- [Directions]: Scan the material for the word "Cmcm", and copy each line where it shows up.
### Provided material
Simulation summary

Formula; Space group; System; Functional; Remark; Result
RuSi; Pm-3m; Ru on Si's site paired with one Si vacancy; DFT-PBEsol; not checked against measurements; binding energy of the complex (Si vacancy and Ru on Si's site, energy released on pairing) 0.04 eV
free-standing 2H-WS2 monolayer containing W_S next to V_S in the opposite S sublayer; -; -; rev-vdW-DF2; not checked against measurements; binding energy of the complex (neutral pair from neutral constituents, energy released on pairing) 0.43 eV
manganese atom replacing molybdenum next to a missing selenium atom in a free-standing 2H-MoSe2 monolayer; -; -; r2SCAN+rVV10; not checked against measurements; binding energy of the complex (neutral pair from neutral constituents, energy released on pairing) 0.98 eV
Ru2Si; Pnma; Ru on Si's site paired with one Si vacancy; RPBE; "not checked against measurements; its lowest form is Ru vacancy plus 2 × Ru on Si's site"; binding energy of the complex (Ru vacancy and 2 × Ru on Si's site, energy released on pairing) 0.42 eV
RhAl; Pm-3m; Al on Rh's site paired with one Rh vacancy; DFT-r2SCAN; not checked against measurements; binding energy of the complex (Rh vacancy and Al on Rh's site, energy released on pairing) 0.17 eV
NiAl; Pm-3m, No. 221; missing Al atom; DFT-r2SCAN; "not checked against measurements; its lowest form is Ni vacancy plus Ni on Al's site"; binding energy of the complex (Ni vacancy and Ni on Al's site, energy released on pairing) 0.06 eV
Al3Hf; I4/mmm, No. 139; aluminum-on-hafnium-site plus hafnium monovacancy pair, TiAl3 prototype, Pearson symbol tI8; DFT-r2SCAN; "not checked against measurements; its lowest form is 2 × Hf vacancy plus Al interstitial"; binding energy of the complex (2 × Hf vacancy and Al interstitial, energy released on pairing) 1.15 eV
F_S–V_S complex with both defects in the same S plane of free-standing monolayer 2H-MoS2; -; -; r2SCAN+rVV10; not checked against measurements; binding energy of the complex (neutral pair from neutral constituents, energy released on pairing) 0.32 eV
V_Se–V_Se (adjacent, same plane) in free-standing 1T-ZrSe2 monolayer; -; -; DFT-HSE06; "depends on the cell's size; not checked against measurements"; binding energy of the complex (neutral pair from neutral constituents, energy released on pairing) -0.22 eV
Hf2Si; I4/mcm, No. 140; silicon-on-hafnium-site plus hafnium monovacancy pair; DFT-r2SCAN; not checked against measurements; binding energy of the complex (Hf vacancy and Si on Hf's site, energy released on pairing) 0.79 eV
Si on B's site beside a vacancy of N in free-standing monolayer h-BN; -; -; DFT-HSE06; not checked against measurements; binding energy of the complex (neutral pair from neutral constituents, energy released on pairing) 3.65 eV
Co on W's site beside a vacancy of Se in free-standing monolayer 2H-WSe2; -; -; DFT-HSE06; not checked against measurements; binding energy of the complex (neutral pair from neutral constituents, energy released on pairing) 1.50 eV
OsAl; Pm-3m, No. 221; missing Al atom; DFT-PBEsol; "not checked against measurements; its lowest form is Os vacancy plus Os on Al's site"; binding energy of the complex (Os vacancy and Os on Al's site, energy released on pairing) 0.46 eV
PtAl2; Fm-3m; Pt-Al divacancy; RPBE; not checked against measurements; binding energy of the complex (Al vacancy and Pt vacancy, energy released on pairing) 0.30 eV
Os2Al3; I4/mmm, No. 139; aluminum-on-osmium-site plus osmium monovacancy pair; RPBE; "not checked against measurements; uses lower magnetic states in which it wasn't relaxed"; binding energy of the complex (Os vacancy and Al on Os's site, energy released on pairing) 0.29 eV
YSi; Cmcm, No. 63; V_YV_Si; DFT-r2SCAN; "not checked against measurements; uses lower magnetic states in which it wasn't relaxed"; binding energy of the complex (Si vacancy and Y vacancy, energy released on pairing) 0.71 eV
AuAl; P21/m, No. 11; gold-on-aluminum-site plus aluminum monovacancy pair, unit cell angle β = 92°; DFT-PBEsol; not checked against measurements; binding energy of the complex (Al vacancy and Au on Al's site, energy released on pairing) 0.08 eV
Ni5Al3; Cmmm; Ni on Al's site paired with one Al vacancy, with the a axis shorter than b; DFT-PBEsol; "not checked against measurements; a lower form of the defect may exist"; binding energy of the complex (Al vacancy and Ni on Al's site, energy released on pairing) -0.06 eV
NiSi2; Fm-3m, No. 225; V_NiV_Si; DFT-r2SCAN; "not checked against measurements; which defect holds an off-stoichiometry is unsure"; binding energy of the complex (2 × Si vacancy and Si on Ni's site, energy released on pairing) 0.77 eV
Pt2Si; I4/mmm, No. 139; V_PtV_Si; RPBE; not checked against measurements; binding energy of the complex (Si vacancy and Pt vacancy, energy released on pairing) 0.03 eV
CaSi; Cmcm, No. 63; silicon-on-calcium-site plus calcium monovacancy pair; DFT-r2SCAN; "not checked against measurements; uses lower magnetic states in which it wasn't relaxed"; binding energy of the complex (Ca vacancy and Si on Ca's site, energy released on pairing) 0.14 eV
Ta2Si; I4/mcm; Ta-Si divacancy; DFT-PBEsol; not checked against measurements; binding energy of the complex (Si vacancy and Ta vacancy, energy released on pairing) 0.10 eV
Cu3Al; Pmmn, No. 59; copper-on-aluminum-site plus aluminum monovacancy pair, with lattice parameters ordered a < b; DFT-PBEsol; "not checked against measurements; its lowest form is Cu vacancy plus 2 × Cu on Al's site"; binding energy of the complex (Cu vacancy and 2 × Cu on Al's site, energy released on pairing) 0.07 eV
pair of adjacent S vacancies in the same plane of a freestanding puckered SnS monolayer; -; -; rev-vdW-DF2; "the same atoms are lower as another defect; not checked against measurements"; binding energy of the complex (neutral pair from neutral constituents, energy released on pairing) 0.03 eV
IrAl; Pm-3m, No. 221; iridium-on-aluminum-site plus aluminum monovacancy pair; DFT-PBEsol; "not checked against measurements; pairs of vacancies form at almost no cost in this crystal"; binding energy of the complex (Al vacancy and Ir on Al's site, energy released on pairing) -0.14 eV
Al2Ti; Cmmm, No. 65; titanium-on-aluminum-site plus aluminum monovacancy pair, with lattice parameters ordered a < b; DFT-PBEsol; not checked against measurements; binding energy of the complex (Al vacancy and Ti on Al's site, energy released on pairing) 0.15 eV
Zr3Al; Pm-3m; Al on Zr's site paired with one Zr vacancy; DFT-r2SCAN; not checked against measurements; binding energy of the complex (Zr vacancy and Al on Zr's site, energy released on pairing) 0.14 eV
titanium atom replacing molybdenum next to a missing tellurium atom in a free-standing 2H-MoTe2 monolayer; -; -; r2SCAN+rVV10; not checked against measurements; binding energy of the complex (neutral pair from neutral constituents, energy released on pairing) 0.31 eV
######
- [Response below]:
YSi; Cmcm, No. 63; V_YV_Si; DFT-r2SCAN; "not checked against measurements; uses lower magnetic states in which it wasn't relaxed"; binding energy of the complex (Si vacancy and Y vacancy, energy released on pairing) 0.71 eV
CaSi; Cmcm, No. 63; silicon-on-calcium-site plus calcium monovacancy pair; DFT-r2SCAN; "not checked against measurements; uses lower magnetic states in which it wasn't relaxed"; binding energy of the complex (Ca vacancy and Si on Ca's site, energy released on pairing) 0.14 eV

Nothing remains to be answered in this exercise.